Check every line of the records below for the string "materials" and copy the ones that have it.

[Records supplied Boundary: Start]

Estimates, from a fitted model

# ML-estimated bandgap [eV]
AgCdSbS3: 1.91
Cd10.8Sr1.2Si17B8O58 (P-4): 5.38
KDy1.8Ho0.2Cl7: 5.98
Na4P2H4GeO9: 6.05
Ag2GeSe4Zn: 1.61
cesium hexabromoselenate(IV): 2.19
AsSe2: 1.66
H12GeS2Br2O6: 4.45
Si0.04Ge0.96P2H16C6I2: 3.44
FeTe2NO5: 2.72
Zn0.1Co2.9O4: 1.69
Nd0.15Lu1.85O3 (neodymium lutetium oxide): 5.59
Dy5B2Br9 (P2_1/c): 1.35
Co0.02Mg0.98Cu2O3 (cobalt magnesium copper oxide): 1.03
Ba4Na6O22P2Pb9: 3.07
Sr4NbV0.98P0.02O8: 1.30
NaMg2InO4 (space group Cccm) by ML-HSE06 => formation energy -2.18 eV/atom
# Machine-learning estimates for known or invented materials

BaSe (Pnma)
functional: ML-G0W0 with spin-orbit coupling
estimated electronic band gap: 3.18 eV

beryllium silver nitride (Be6AgN4) (R3m, no. 160)
functional: ML-HSE06
estimated electronic band gap: 0.00 eV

At the ML-HSE06 level, Mg on Sb's site in CaSb2O6 (P-31m) (remark: further charges may be stable) shows an ε(−1/0) − Ev of 1.97 eV.
At the ML-r²SCAN+rVV10 level, the Rh (111)–LiF (001) interface (remark: this method failed a lab check) shows an interface separation energy of 0.44 J/m^2.
At the ML-HSE06 level, the (1 -1 1) surface of triclinic SnCaF6 (P-1) (from the bulk band edges) shows an ionization energy of 11.53 eV.
According to ML-r2SCAN, a neutral Se vacancy defect in cubic Mo4GaSe8 (F-43m) (μ_Se at the Se-rich limit) has a formation energy of 3.21 eV.
At the ML-r2SCAN level, cubic Cd2Zr3N (P4_132) shows a bulk resistivity at room temperature of 118 micro-ohm cm.
According to ML-r2SCAN, tetragonal NbZrScO6 (P4_2nm) (remark: without LO-TO splitting) has an ω_max(Γ) of 810 1/cm.
According to ML-r2SCAN, orthorhombic BeKB3O6 (C222_1) has a formation enthalpy of -2.63 eV atom⁻¹.
According to ML-r2SCAN, non-crystalline Te-Ge (5 at.% Ge, balance Te) (remark: a learned potential made the glass) has a static dielectric constant ε0 of 37.8.
According to ML-r²SCAN+rVV10 with HSE06 band edges, 1L BiOBr in contact with VSe2 (remark: this method failed a lab check) has a Schottky barrier height for electrons of 0.34 eV.
According to ML-r²SCAN+U, Mn7CrSb2O15 (C2/m) (at 300 K) has a monoisotopic lattice thermal conductivity of 6.2 W/(m·K).
According to an ML model of a dielectric-dependent hybrid with spin–orbit coupling, a PbZrxTi1−xO3 (x = 0.5)/SrHfxSn1−xO3 (x = 0.75) heterostructure grown on PrScO3(001) (remark: this method failed a lab check) has an Ev(PbZr0.5Ti0.5O3) - Ev(SrHf0.75Sn0.25O3) of 1.50 eV.
At the ML-r²SCAN+rVV10 level, La6As3P2Se (C2/m) shows a shear modulus of 45.8 GPa.
At the ML-r²SCAN+rVV10 with HSE06 band edges level, a Pd3Te2 (010) (Cmcm)/YCuO2 (11-22) (P6_3/mmc) Schottky contact (remark: this method failed a lab check) shows a Schottky barrier height for electrons of 2.62 eV.
According to ML-r²SCAN with HSE06 band edges, a Cl dopant on a Se site in monoclinic FeSbSe (P2_1/c) (remark: further charges may be stable) has an ε(0/+1) − Ev of 0.57 eV.
According to ML-HSE06, LaAl3O6 (C2/c) has an estimated E_gap of 5.77 eV.
According to ML-r2SCAN, non-crystalline indium silicon tantalum lanthanum oxide (Si/(In+Si+Ta+La) = 0.23, Ta/(In+Si+Ta+La) = 0.21, La/(In+Si+Ta+La) = 0.12) (remark: a learned potential made the glass) has a static dielectric constant ε0 of 14.7.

# Neural-network predictions

| Crystal | Space group | Functional | Valence spin splitting [meV] |
|---|---|---|---|
| tetragonal Bi1 F8 Pd2 Tl1 | No. 97 | ML-r²SCAN with spin–orbit coupling | 4.67 |
| RbScSnCl6 | P312 | ML-r²SCAN with spin–orbit coupling | 17.72 |
| orthorhombic Al2 Mg1 Te4 | No. 25 | ML-r²SCAN with spin–orbit coupling | 0.00 |
| Ta2OTe4Ag10 | P-1 | ML-r²SCAN with spin–orbit coupling | 0.00 |
| RbNaMgBr4 | P21/m | ML-r²SCAN with spin–orbit coupling | 0.00 |
| monoclinic F2 Li1 Nb1 O2 | No. 7 | ML-r²SCAN with spin–orbit coupling | 0.09 |
| BaSr7Te8O32 | P-1 | ML-r²SCAN with spin–orbit coupling | 0.00 |
| CsMgScI6 | P-31c | ML-r²SCAN with spin–orbit coupling | 0.00 |
| monoclinic Se3 Sr1 Te1 | No. 11 | ML-r²SCAN with spin–orbit coupling | 0.00 |
| monoclinic H16 I1 N1 Ti6 | No. 4 | ML-r²SCAN with spin–orbit coupling | 9.80 |
| tetragonal Ba3 O12 Sr1 Ti4 | No. 107 | ML-r²SCAN with spin–orbit coupling | 0.05 |
| monoclinic C3H8NiNaO6S | No. 14 | ML-r²SCAN with spin–orbit coupling | 0.00 |
| C12H12Br4O2 | C2/c | ML-r²SCAN with spin–orbit coupling | 0.00 |
| orthorhombic Br1 Cl4 K3 O3 Zn1 | No. 62 | ML-r²SCAN with spin–orbit coupling | 0.00 |
| Fr4K2Na3Y3F18 | C2/m | ML-r²SCAN with spin–orbit coupling | 0.00 |
| monoclinic Br5 C1 Pr3 | No. 12 | ML-r²SCAN with spin–orbit coupling | 0.00 |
TiN(100) covered by Bi(0001) by ML-r²SCAN+rVV10 => contact potential 1.29 eV
Ca2Pt3CuGe4 (space group P-4m2) by ML-DFT (r2SCAN) => reflectance (650 nm) 67.3 %
tetragonal BaSrMg₄As₂N₂ (space group P4/mmm, no. 123) by ML-r²SCAN + spin-orbit coupling => conduction spin splitting 0.0 meV
orthorhombic CsRbSe (space group Immm, no. 71) by ML-r²SCAN and r²SCAN+rVV10 => reflectance below the gap 0.091
monoclinic Cu₂Ni₆Ag₉Ge₃ (space group Pm, no. 6) by ML-GW (G0W0@r²SCAN) => estimated least direct gap 0.85 eV
cubic Mg₁₂AlGa₃Si₈ (space group Fd3̄m, no. 227) by ML-DFT (r2SCAN) => hydrostatic bulk modulus 63 GPa
monoclinic Hf₂P₂PbO₁₀ (space group C2/c, no. 15) by ML-DFT (r2SCAN) => estimated gap slope with log volume -3.78 eV
(001)-oriented monoclinic BaHfV₂O₈ surface (space group C2/m, no. 12), from the bulk band edges by ML-DFT (r2SCAN) => electron affinity 1.83 eV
Values estimated by a neural network for known or invented materials (not first-principles results)

Crystal; Symmetry; Method; Adsorption energy of H by RPBE [eV]
Ga5Si3Ge3(0001) surface; P-31m; ML-RPBE; 0.0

{"formula": "tantalum zirconium silicon aluminum oxide glass (Ta0.65Zr0.13Si0.11Al0.11O2.27)", "xc": "ML-r²SCAN+rVV10", "remark": "a learned potential made the glass", "dens. [g/cm^3]": 6.4}
{"formula": "tetragonal CaMoO4(001) with a cubic Ag(111) overlayer", "xc": "ML-r²SCAN+rVV10 with HSE06 band edges", "remark": "this method failed a lab check", "n-SBH [eV]": 0.5}
{"formula": "FePtSb2Te2", "sg": "P21, monoclinic", "case": "(101) surface plane, from the bulk band edges", "xc": "ML-HSE06", "IP [eV]": 5.1}
{"formula": "K2ZrO3", "sg": "Cmc21", "xc": "ML-r2SCAN", "predicted E_g [eV]": 4.3}
{"formula": "hexagonal NbSe2(0001) deposited on tetragonal CuInSe2(110)", "xc": "ML-r²SCAN+rVV10", "remark": "this method failed a lab check", "work per unit area to separate the interface into two free surfaces [J m-2]": 0.3}
{"formula": "amorphous Si52Al26Y22 oxynitride with 16% N", "xc": "ML-r2SCAN", "remark": "a learned potential made the glass", "E_form [eV per atom]": -2.8}
{"formula": "Ca4Sc4InAgAu10", "sg": "P4/mmm, tetragonal", "xc": "ML-r2SCAN", "bulk elastic modulus [GPa]": 85}
{"formula": "Hg5V3O12F", "sg": "P-1, triclinic", "xc": "ML-HSE06", "electronic part of the relative permittivity (ε_el)": 4.2}
{"formula": "Pm-3m Ca3SnO(110) on Pnma LaScO3(001)", "xc": "ML-r²SCAN+rVV10", "remark": "this method failed a lab check", "work per unit area to separate the interface into two free surfaces [J m-2]": 1.1}
{"formula": "Ca8Cd7ZnO16", "sg": "P-1, triclinic", "xc": "ML-r²SCANh", "predicted E_g [eV]": 3.2}
{"formula": "Nb2Pd3S8", "sg": "Immm", "case": "neutral S vacancy, S-rich", "xc": "ML-r2SCAN", "formation energy E_f [eV]": 1.8}
{"formula": "Mo(111)/monolayer GaS", "xc": "ML-r²SCAN+rVV10 with HSE06 band edges", "remark": "this method failed a lab check", "n-SBH [eV]": 1.0}
{"formula": "BaV3NS4", "sg": "C2/m, monoclinic", "xc": "ML-r2SCAN", "heat of formation [eV per atom]": -1.5}
{"formula": "interface between Pd(001) and BaO-terminated BaTiO3(001)", "xc": "ML-r²SCAN+rVV10", "remark": "this method failed a lab check", "reversible work per unit area to separate the interface into two free surfaces [J m-2]": 1.0}
{"formula": "rhombohedral KLaO2(10-14) with a cubic LaCd(111) overlayer, coincidence cell 2", "xc": "ML-r²SCAN+rVV10 with HSE06 band edges", "remark": "this method failed a lab check", "n-SBH [eV]": 1.1}
{"formula": "CaZr15Si16", "sg": "Cm, monoclinic", "xc": "ML-r2SCAN", "shear modulus μ [GPa]": 93}
{"formula": "AsS", "sg": "Pbcn, orthorhombic", "case": "oxygen in an interstitial position (O(i)), at the chemical potential limit most favorable to the defect", "xc": "ML-r²SCAN+rVV10 with HSE06 band edges", "remark": "further charges may be stable", "midgap formation energy [eV]": 1.0}
{"formula": "interface between RuAl(110) and Ti2N(101)", "xc": "ML-r²SCAN+rVV10", "remark": "this method failed a lab check", "reversible work per unit area to separate the interface into two free surfaces [J m-2]": 3.5}
{"formula": "crystalline Pb3Lu on amorphous Al2O3", "xc": "ML-r2SCAN", "remark": "a learned potential made the glass", "work of separation W_sep without relaxation [J m-2]": 1.1}
{"formula": "Pd(110)/monolayer SnSe", "xc": "ML-r²SCAN+rVV10", "ideal work of separation (unrelaxed) [J m-2]": 3.1}
{"formula": "GaGeAs", "sg": "P3m1, trigonal", "case": "temperature: 300", "xc": "ML-r²SCAN+rVV10", "mean κ_lat at 300 K with no phonon–isotope scattering (r2SCAN phonon BTE) [W/mK]": 42}
{"formula": "largely disordered ScTi on amorphous Al2O3", "xc": "ML-r2SCAN", "remark": "a learned potential made the glass", "work of separation W_sep without relaxation [J m-2]": 4.7}
{"formula": "LiScMo3O8", "sg": "P63mc, hexagonal", "xc": "ML-r2SCAN", "shear modulus μ [GPa]": 76}
{"formula": "SrPdO3", "sg": "C2221, orthorhombic", "case": "(101) surface plane", "xc": "ML-r²SCAN+U", "specific surface energy [J m-2]": 1.2}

[Records supplied Boundary: End]

- _The answer_
# Machine-learning estimates for known or invented materials
Values estimated by a neural network for known or invented materials (not first-principles results)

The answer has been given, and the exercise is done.